• _Directions_
From the entries below, report how many lines contain the string "Calculations". Only the number is wanted.

(Collected data entries)
* * * * * * *

compound  space group  functional  remark  highest optical phonon frequency at Γ [cm-1]
rhombohedral Li9SiO5F3  R-3  ML-DFT-r2SCAN  without LO-TO splitting  858
trigonal Li4Ho3ScTe8  P-3m1  ML-r²SCAN+rVV10  without LO-TO splitting  273
monoclinic HgPuO2(TeO3)2  C2/m  ML-DFT-r2SCAN  without LO-TO splitting  845
trigonal Cs3RbCr2O8  P-3m1  ML-DFT-r2SCAN  without LO-TO splitting  968
cubic V3Co20B6  Fm-3m  ML-DFT-r2SCAN  without LO-TO splitting  592
monoclinic Lu2VO5  P2_1/m  ML-DFT-r2SCAN  without LO-TO splitting  840
BiSmO4  Cmmm  ML-DFT-r2SCAN  without LO-TO splitting  652
AgBi2S3Cl  P21/m  ML-DFT-r2SCAN  without LO-TO splitting  286
CsAsO2  C2/c  ML-DFT-r2SCAN  without LO-TO splitting  763
cubic TiRuIrAl  F-43m  ML-DFT-r2SCAN  without LO-TO splitting  318
monoclinic Bi11MnF36  C2  ML-DFT-r2SCAN  without LO-TO splitting  562
H4Si3O4  R3  ML-DFT-r2SCAN  without LO-TO splitting  2277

Output of a DFT surrogate for materials that may not exist (not simulated directly).

Calculations on MgGaIO5 (#2) with ML-r2SCAN yield an electronic permittivity by r2SCAN of 3.73.
Calculations on LiSrHfSbO6 (#216) with ML-r2SCAN yield an electronic permittivity by r2SCAN of 3.80.
With ML-HSE06, we obtain for CsRaBiTeO6 (#131) an electronic permittivity of 4.62.
Calculations on Sr2SiO2S2 (Pbcn) with ML-HSE06 yield an electronic permittivity of 3.62.
With ML-r2SCAN, we obtain for ZnB3O4(OH)3 (#14) an electronic permittivity by r2SCAN of 2.61.
Calculations on Co5(AsO4)3F (#2) with ML-r2SCAN yield an electronic permittivity of 3.80.
With ML-r2SCAN, we obtain for Mg16Sb7AsP8O48 (#63) an electronic permittivity of 3.28.
With ML-r²SCAN+U and HSE06, we obtain for CoSeO4·H2O (C2/c) an electronic permittivity of 2.89.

LiY2SbO6 (No. 146) / ML-HSE06 / estimated energy band gap 5.65 eV
C10H4O4Pb (No. 145) / ML-HSE06 / estimated energy band gap 3.79 eV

Values estimated by a neural network for possibly hypothetical materials (not first-principles results)

HfAuZr₂ [P4/mmm, tetragonal] by ML-r²SCAN → E_coh per atom 5.71 eV per atom
Be₃₁CoO₃₂ [R3̄m, rhombohedral] by ML-r2SCAN+rVV10 → E_coh per atom 6.22 eV per atom
Ca₇SiNi₂AgAu₂ [P3, trigonal] by ML-r²SCAN → E_coh per atom 3.38 eV per atom
Ag₂GeSeO₂ [Cc, monoclinic] by ML-r²SCAN → E_coh per atom 3.69 eV per atom
Ba₆Sr₃Ca₂La [C2/m, monoclinic] by ML-r²SCAN → E_coh per atom 2.10 eV per atom
Y₉CdSbTe₃S₃ [Pm, monoclinic] by ML-r2SCAN+rVV10 → E_coh per atom 5.14 eV per atom
CoNiGe [F-43m] by ML-r²SCAN → E_coh per atom 4.49 eV per atom
MgMnSn₄ [I4/mcm, tetragonal] by ML-r²SCAN → E_coh per atom 2.97 eV per atom
Y₂Pt₄InSi₃ [P4̄m2, tetragonal] by ML-r²SCAN → E_coh per atom 5.82 eV per atom
CaLaNi₁₀P₆ [Imm2, orthorhombic] by ML-r²SCAN → E_coh per atom 4.82 eV per atom
Sr₃NiS₄ [Pmma, orthorhombic] by ML-r²SCAN → E_coh per atom 4.59 eV per atom
Cs₂TlCuMn₂Te₄ [P4₂/nnm, tetragonal] by ML-r2SCAN+rVV10 → E_coh per atom 3.21 eV per atom
YSeHBrF₃ [Pm, monoclinic] by ML-r²SCAN → E_coh per atom 4.39 eV per atom
TaW2ReAs [P4/nmm] by ML-r²SCAN → E_coh per atom 7.02 eV per atom
NbIr₃ [P6₃/mmc, hexagonal] by ML-r²SCAN → E_coh per atom 7.63 eV per atom
LiInGeTe₄ [P1̄, triclinic] by ML-r2SCAN+rVV10 → E_coh per atom 3.03 eV per atom
CuScGa₂Se₄ [I4̄2m, tetragonal] by ML-r2SCAN+rVV10 → E_coh per atom 3.94 eV per atom
Rb₂CeScSe₄ [P2/m, monoclinic] by ML-r2SCAN+rVV10 → E_coh per atom 4.57 eV per atom
Hf₂Zn₉Ge₁₄Ir₁₀ [Cmcm, orthorhombic] by ML-r²SCAN → E_coh per atom 4.66 eV per atom
La₆CoHg₂ [Amm2, orthorhombic] by ML-r²SCAN → E_coh per atom 3.55 eV per atom
Pa4Ta8Ga6Sn3Sb3 [Im-3m] by ML-r2SCAN+rVV10 → E_coh per atom 5.80 eV per atom
Cs₂Ga₉Pt₆Te₃₀ [P3̄1m, trigonal] by ML-r²SCAN → E_coh per atom 3.21 eV per atom
Zr3PtN [Pm-3m] by ML-r²SCAN → E_coh per atom 6.79 eV per atom
RuIrO₃ [P2₁/c, monoclinic] by ML-r²SCAN → E_coh per atom 5.22 eV per atom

# Learned estimates of DFT results for known or invented materials

rhombohedral Y$_2$MoGa$_3$ (space group R$\bar{3}$m, #166) was studied in ML-r2SCAN, where its fractional change in magnetic moment per fractional change in volume equals 3.43.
largely disordered HfSr on amorphous HfSiO4 was studied in ML-r²SCAN (remark: a learned potential made the glass), where its unrelaxed work of separation equals 3.1 J/m². Within ML-r²SCAN+rVV10, a two-layer TiTeS slab (remark: this method failed a lab check) is found to have a work of adhesion (Wad) of 0.32 J/m². Pr₂O₃ in contact with Si₃Ge was studied in ML-r²SCAN with hybrid band edges (remark: a learned potential made the glass; this method failed a lab check; 4f levels left out), where its CBO (barrier for electrons) equals 1.8 eV. The (30-1) surface of BiCu8Mg4Ge4Te15 (Cm) was studied in ML-r²SCAN, where its specific surface energy equals 0.3 J/m².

{"formula": "a-Ga0.3Al0.27Si0.23In0.2Ox", "xc": "ML-r2SCAN+rVV10", "remark": "a learned potential made the glass", "volumetric mass density [g/cm³]": 4.30}
{"formula": "a-Y-Sr-O-N (cation ratio Y:Sr = 60:40, N/(N+O) = 0.6)", "xc": "ML-r2SCAN+rVV10", "remark": "a learned potential made the glass", "volumetric mass density [g/cm³]": 4.61}
{"formula": "amorphous Al19Se81", "xc": "ML-r2SCAN+rVV10", "remark": "a learned potential made the glass", "volumetric mass density [g/cm³]": 4.03}
{"formula": "amorphous Al67P17La16 oxide", "xc": "ML-r2SCAN+rVV10", "remark": "a learned potential made the glass", "volumetric mass density [g/cm³]": 3.64}
{"formula": "amorphous Ba89Zn11 oxide", "xc": "ML-r2SCAN+rVV10", "remark": "a learned potential made the glass", "volumetric mass density [g/cm³]": 5.54}
{"formula": "a-Zr0.5La0.24Ti0.14Si0.12Ox", "xc": "ML-r2SCAN+rVV10", "remark": "a learned potential made the glass", "volumetric mass density [g/cm³]": 5.17}
{"formula": "a-Ge–Te–Se (12 at.% Ge, 46 at.% Te and 42 at.% Se)", "xc": "ML-r2SCAN+rVV10", "remark": "a learned potential made the glass", "volumetric mass density [g/cm³]": 5.00}
{"formula": "amorphous Sn69In21Sr10 oxide", "xc": "ML-r2SCAN+rVV10", "remark": "a learned potential made the glass", "volumetric mass density [g/cm³]": 6.41}
{"formula": "a-Fe–Ta–B (46 at.% Fe, 12 at.% Ta and 42 at.% B)", "xc": "ML-r²SCAN", "remark": "a learned potential made the glass", "volumetric mass density [g/cm³]": 8.87}
{"formula": "Ni–P metallic glass (88 at.% Ni and 12 at.% P)", "xc": "ML-r²SCAN", "remark": "a learned potential made the glass", "volumetric mass density [g/cm³]": 8.54}
{"formula": "a-Al-Hf-Zr-O-N (cation ratio Al:Hf:Zr = 43:29:28, N/(N+O) = 0.25)", "xc": "ML-r2SCAN+rVV10", "remark": "a learned potential made the glass", "volumetric mass density [g/cm³]": 6.09}
{"formula": "W–Ti–Fe–B metallic glass (52 at.% W, 27 at.% Ti, 10 at.% Fe and 11 at.% B)", "xc": "ML-r²SCAN", "remark": "a learned potential made the glass", "volumetric mass density [g/cm³]": 13.00}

Approximate values from a learned model for possibly hypothetical materials (not simulated directly):

ML-DFT-HSE06 run on Nb2PS10 in P2_12_12, N on the S site (remark: further charges may be stable) finished: (0/-) level relative to the valence band maximum = 0.88 eV
ML-r²SCAN+rVV10 run on IrAlBr6 in C2, (101) surface finished: IP = 6.42 eV
ML-DFT-r2SCAN run on PtTh3 in Fm-3m finished: unscreened plasma frequency = 4.59 eV
an ML model of a dielectric-dependent hybrid with spin–orbit coupling run on Ba0.5Sr0.5Sn0.5Ti0.5O3/Ba0.5Pb0.5ZrO3 on SrHfO3(001) (remark: this method failed a lab check) finished: CBM of the second layer relative to the first layer = 0.20 eV
ML-DFT-r2SCAN run on YIn2 in Imma finished: unscreened plasma frequency = 3.90 eV
ML-DFT-r2SCAN run on Sr4ZnS5 in I4/mmm, (110) surface finished: IP = 4.75 eV
ML-r²SCAN+U and HSE06 run on MnGeBO5 in P2_1/m finished: optical dielectric constant = 3.76
ML-r²SCAN+rVV10 run on melt-quenched amorphous SbSeS (atomic ratio Sb:Se:S = 17:44:39) (remark: a learned potential made the glass) finished: Young's modulus E = 14.2 GPa
ML-r²SCAN with HSE06 band edges run on CaO in Fm-3m, N on O's site (remark: further charges may be stable) finished: (0/-) level relative to the valence band maximum = 2.47 eV
ML-r²SCAN+rVV10 run on single-layer GeS on a NbS2 electrode finished: energy per unit area to separate the interface into unrelaxed slabs = 0.40 J/m²
ML-r²SCAN with HSE06's shift run on melt-quenched amorphous Ge21.1Si13.5O57.5N7.8 (remark: a learned potential made the glass; this method failed a lab check) finished: estimated Tauc optical gap = 4.59 eV
an ML model of a dielectric-dependent hybrid with spin–orbit coupling run on LaScO3/NaSbO3 on SrSnO3(001) (remark: this method failed a lab check) finished: VBM of the first layer relative to the second layer = 0.46 eV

Output of a DFT surrogate for possibly hypothetical materials (not first-principles results)

When K3Th2NpN6 (C2/m) is calculated with ML-r2SCAN shifted to the HSE06 gap+SOC, the zero-frequency electronic birefringence Δn(0) is 0.43. When Li2ReAsO6 (P1) is calculated with ML-r2SCAN+U shifted to the HSE06 gap, the zero-frequency electronic birefringence Δn(0) is 0.221. When PbF4 (lead(IV) fluoride) (P212121) is calculated with ML-r2SCAN+rVV10 shifted to the HSE06 gap, the zero-frequency electronic birefringence Δn(0) is 0.036. We ran ML-r2SCAN shifted to the HSE06 gap on VAc(SeO3)2 (R-3) and found that its zero-frequency electronic birefringence Δn(0) is 0.091. When Be2Tl4Bi18Pt3Cl41 (I212121) is calculated with ML-r2SCAN+rVV10 shifted to the HSE06 gap, the zero-frequency electronic birefringence Δn(0) is 0.113. We ran ML-r2SCAN shifted to the HSE06 gap on ScAl3(BO3)4 (R32) and found that its zero-frequency electronic birefringence Δn(0) is 0.063. When Li3Hf2Fe2O8 (C2/c) is calculated with ML-r2SCAN+U shifted to the HSE06 gap, the zero-frequency electronic birefringence Δn(0) is 0.220. When SrTiAs4W2O19 (P63/mmc) is calculated with ML-r2SCAN shifted to the HSE06 gap, the zero-frequency electronic birefringence Δn(0) is 0.0178. We ran ML-r2SCAN shifted to the HSE06 gap on SrCaGa4B4O14 (P-3) and found that its zero-frequency electronic birefringence Δn(0) is 0.044. When C5H5CaIN6O (P21/c) is calculated with ML-r2SCAN+rVV10 shifted to the HSE06 gap, the zero-frequency electronic birefringence Δn(0) is 0.201. When In2AlAsSe6 (C2/c) is calculated with ML-r2SCAN+rVV10 shifted to the HSE06 gap, the zero-frequency electronic birefringence Δn(0) is 0.243. When MgYCuS3 (Pnma) is calculated with ML-r2SCAN shifted to the HSE06 gap, the zero-frequency electronic birefringence Δn(0) is 0.058. We ran ML-r2SCAN shifted to the HSE06 gap on VCd4AsO8F2 (P-1) and found that its zero-frequency electronic birefringence Δn(0) is 0.076. When Cs3NbCd2Sb2S4Cl9 (C2/c) is calculated with ML-r2SCAN+rVV10 shifted to the HSE06 gap, the zero-frequency electronic birefringence Δn(0) is 0.136. When GaRhF6 (R-3) is calculated with ML-r2SCAN shifted to the HSE06 gap, the zero-frequency electronic birefringence Δn(0) is 0.0149. We ran ML-r2SCAN+rVV10 shifted to the HSE06 gap on C8H8FNO (Cc) and found that its zero-frequency electronic birefringence Δn(0) is 0.243. When CsLiOsCl6 (P-31c) is calculated with ML-r2SCAN+rVV10 shifted to the HSE06 gap, the zero-frequency electronic birefringence Δn(0) is 0.034. We ran ML-r2SCAN+rVV10 shifted to the HSE06 gap on ZnIn4S7 (P-3m1) and found that its zero-frequency electronic birefringence Δn(0) is 0.110. When C6H4N3Cl (P-1) is calculated with ML-r2SCAN+rVV10 shifted to the HSE06 gap, the zero-frequency electronic birefringence Δn(0) is 0.59. We ran ML-r2SCAN+rVV10 shifted to the HSE06 gap on LaCaSbSe (R-3m) and found that its zero-frequency electronic birefringence Δn(0) is 0.086. We ran ML-r2SCAN+rVV10 shifted to the HSE06 gap on Cs2La2NpS6 (C2/m) and found that its zero-frequency electronic birefringence Δn(0) is 0.130. When Cs3Sr3CeCuO8 (Cm) is calculated with ML-r2SCAN shifted to the HSE06 gap, the zero-frequency electronic birefringence Δn(0) is 0.155. When C12H10F2S6 (P-1) is calculated with ML-r2SCAN+rVV10 shifted to the HSE06 gap, the zero-frequency electronic birefringence Δn(0) is 0.58. When C20H12FeAs8Pt (P-1) is calculated with ML-r2SCAN+rVV10 shifted to the HSE06 gap, the zero-frequency electronic birefringence Δn(0) is 0.29.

# Machine-learning estimates for possibly hypothetical materials

TiAl/AlN(10-10) interface
functional: ML-r2SCAN
interface energy per unit area: 1.90 J m-2

Ta2Ni3Si in P63/mmc
functional: ML-PBEsol
B0: 250 GPa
Approximate values from a learned model for materials that may not exist (not simulated directly)

According to ML-r2SCAN+rVV10, monoclinic Cs1 Ge1 S3 Sc1 (P21/m, #11) has a distance to the next conduction band of 0.57 eV.
At the ML-r2SCAN+rVV10 level, orthorhombic Br1 Cl2 O1 Rb5 (Immm, #71) shows a distance to the next conduction band of 1.55 eV.
At the ML-r2SCAN meta-GGA level, tetragonal Cd1 In4 Mg1 S8 (P-4, #81) shows a distance to the next conduction band of 1.20 eV.
According to ML-r2SCAN meta-GGA, In2S5 (P21/c) has a distance to the next conduction band of 0.21 eV.
According to ML-r2SCAN meta-GGA, triclinic Cr2 Na2 O7 (P-1, #2) has a distance to the next conduction band of 0.00 eV.
At the ML-r2SCAN meta-GGA level, monoclinic Ca4 S1 Se4 Sn1 (C2/m, #12) shows a distance to the next conduction band of 0.45 eV.
At the ML-r2SCAN+rVV10 level, orthorhombic Li1 O6 Pr1 S2 (Pca21, #29) shows a distance to the next conduction band of 0.01 eV.
According to ML-r2SCAN+rVV10, orthorhombic C6HF3N4 (P212121, #19) has a distance to the next conduction band of 0.00 eV.
According to ML-r2SCAN meta-GGA, monoclinic Ac1 Cl1 Cr1 O4 (C2/m, #12) has a distance to the next conduction band of 0.10 eV.
According to ML-r2SCAN+rVV10, monoclinic Ba5 Sr1 Te6 (C2/m, #12) has a distance to the next conduction band of 0.47 eV.
According to ML-r2SCAN+U+rVV10, monoclinic Ca1 F8 Ti1 V2 (P2/m, #10) has a distance to the next conduction band of 0.25 eV.
At the ML-r2SCAN meta-GGA level, Mg3P6O6N8 (P-3) shows a distance to the next conduction band of 0.60 eV.
At the ML-r2SCAN+rVV10 level, SrCaZnAsP (Cmc21) shows a distance to the next conduction band of 0.95 eV.
According to ML-r2SCAN+rVV10, P2N7H12Br (Cc) has a distance to the next conduction band of 0.79 eV.
At the ML-r2SCAN+rVV10 level, monoclinic B2 O6 U1 (C2/c, #15) shows a distance to the next conduction band of 0.01 eV.
At the ML-r2SCAN+rVV10 level, monoclinic Cl2 F1 Ga1 Pb1 (P21/m, #11) shows a distance to the next conduction band of 0.33 eV.
At the ML-r2SCAN+rVV10 level, orthorhombic Ga2 Se7 Te1 Zr3 (Pmc21, #26) shows a distance to the next conduction band of 0.00 eV.
According to ML-r2SCAN+rVV10, CsKYb2Bi2 (P4mm) has a distance to the next conduction band of 0.32 eV.
At the ML-r2SCAN meta-GGA level, orthorhombic Cs1 O6 Sb1 W1 (Ima2, #46) shows a distance to the next conduction band of 0.46 eV.
According to ML-r2SCAN meta-GGA, monoclinic Cl2 O16 Rb4 U5 (P21/c, #14) has a distance to the next conduction band of 0.00 eV.
According to ML-r2SCAN+rVV10, triclinic C16H22I2O4S (P1, #1) has a distance to the next conduction band of 0.22 eV.
According to ML-r2SCAN+rVV10, tetragonal Cs4 Se5 U1 (I4, #79) has a distance to the next conduction band of 0.11 eV.
According to ML-r2SCAN meta-GGA, monoclinic La1 Li1 O2 (P21/c, #14) has a distance to the next conduction band of 0.12 eV.
According to ML-r2SCAN meta-GGA, Cd2Bi2PdO7 (Imma) has a distance to the next conduction band of 0.37 eV.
1. Sr3PtS4 (Pmmm): ML-r2SCAN+rVV10 hole eff. mass (c direction) 4 m0
2. CuHg2InO4 (I-4): ML-hybrid DFT (HSE06) bandgap calculated with spin–orbit coupling (SOC) 0.1 eV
Task: estimate the ML model of a learned potential result for amorphous Si70Y30 oxide.
Answer: volumetric mass density 3.10 g/cc

Q: What does an ML model of a learned potential give for amorphous Mg72Ge28 oxynitride with 12% N?
A: The volumetric mass density is 3.31 g/cc.

Q: What does an ML model of a learned potential give for amorphous 55.8Al2O3·21.2Ta2O5·12.4SrO·10.6SiO2?
A: The volumetric mass density is 4.48 g/cc.

Q: What does an ML model of a learned potential give for amorphous 45.6MgO·17Al2O3·31.6SiO2·5.8TiO2?
A: The volumetric mass density is 2.75 g/cc.

Task: estimate the ML model of a learned potential result for a-Ge8As27Te35Se30.
Answer: volumetric mass density 4.80 g/cc

Q: What does an ML model of a learned potential give for a-Si0.46Al0.34Sc0.2O1.153N0.384?
A: The volumetric mass density is 2.92 g/cc.

Q: What does an ML model of a learned potential give for amorphous 81.7SiO2·13.6Y2O3·4.7Al2O3?
A: The volumetric mass density is 2.91 g/cc.

Task: estimate the ML model of a learned potential result for amorphous Si66Sc18Al16 oxide.
Answer: volumetric mass density 2.48 g/cc

Task: estimate the ML model of a learned potential result for amorphous Ge31Ga12Si22Se35.
Answer: volumetric mass density 4.34 g/cc

Task: estimate the ML model of a learned potential result for amorphous Mg46Si38Ta16 oxynitride with 14% N.
Answer: volumetric mass density 3.90 g/cc

Q: What does an ML model of a learned potential give for amorphous 55.1SiO2·20.3Sc2O3·14.5Y2O3·10.1Ta2O5?
A: The volumetric mass density is 4.21 g/cc.

Q: What does an ML model of a learned potential give for amorphous Si93Sc7 oxynitride with 16% N?
A: The volumetric mass density is 2.44 g/cc.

* * * * * * *

• _Completed task_
4